[DIRECTIONS FOR THIS TASK]: Copy out every line of the data that has the word "energy" somewhere in it.

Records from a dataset
----------

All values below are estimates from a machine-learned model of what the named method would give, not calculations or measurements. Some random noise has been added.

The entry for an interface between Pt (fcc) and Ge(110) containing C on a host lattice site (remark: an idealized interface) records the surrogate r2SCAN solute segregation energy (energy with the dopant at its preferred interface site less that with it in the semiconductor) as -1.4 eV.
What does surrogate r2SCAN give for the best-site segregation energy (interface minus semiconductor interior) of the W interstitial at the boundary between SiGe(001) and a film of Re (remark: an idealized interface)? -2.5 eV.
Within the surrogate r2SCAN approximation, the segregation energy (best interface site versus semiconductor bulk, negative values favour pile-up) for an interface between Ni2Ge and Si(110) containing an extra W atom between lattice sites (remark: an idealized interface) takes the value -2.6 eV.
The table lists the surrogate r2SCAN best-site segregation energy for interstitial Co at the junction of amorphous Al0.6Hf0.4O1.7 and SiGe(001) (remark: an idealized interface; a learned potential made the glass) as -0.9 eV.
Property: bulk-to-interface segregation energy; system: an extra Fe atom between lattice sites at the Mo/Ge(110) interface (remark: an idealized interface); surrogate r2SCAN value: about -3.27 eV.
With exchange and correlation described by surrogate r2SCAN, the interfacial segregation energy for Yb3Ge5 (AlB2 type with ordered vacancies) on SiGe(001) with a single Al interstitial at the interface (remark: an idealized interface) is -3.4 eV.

----------

[OUTPUT FOR THIS EXERCISE]:
The entry for an interface between Pt (fcc) and Ge(110) containing C on a host lattice site (remark: an idealized interface) records the surrogate r2SCAN solute segregation energy (energy with the dopant at its preferred interface site less that with it in the semiconductor) as -1.4 eV.
What does surrogate r2SCAN give for the best-site segregation energy (interface minus semiconductor interior) of the W interstitial at the boundary between SiGe(001) and a film of Re (remark: an idealized interface)? -2.5 eV.
Within the surrogate r2SCAN approximation, the segregation energy (best interface site versus semiconductor bulk, negative values favour pile-up) for an interface between Ni2Ge and Si(110) containing an extra W atom between lattice sites (remark: an idealized interface) takes the value -2.6 eV.
The table lists the surrogate r2SCAN best-site segregation energy for interstitial Co at the junction of amorphous Al0.6Hf0.4O1.7 and SiGe(001) (remark: an idealized interface; a learned potential made the glass) as -0.9 eV.
Property: bulk-to-interface segregation energy; system: an extra Fe atom between lattice sites at the Mo/Ge(110) interface (remark: an idealized interface); surrogate r2SCAN value: about -3.27 eV.
With exchange and correlation described by surrogate r2SCAN, the interfacial segregation energy for Yb3Ge5 (AlB2 type with ordered vacancies) on SiGe(001) with a single Al interstitial at the interface (remark: an idealized interface) is -3.4 eV.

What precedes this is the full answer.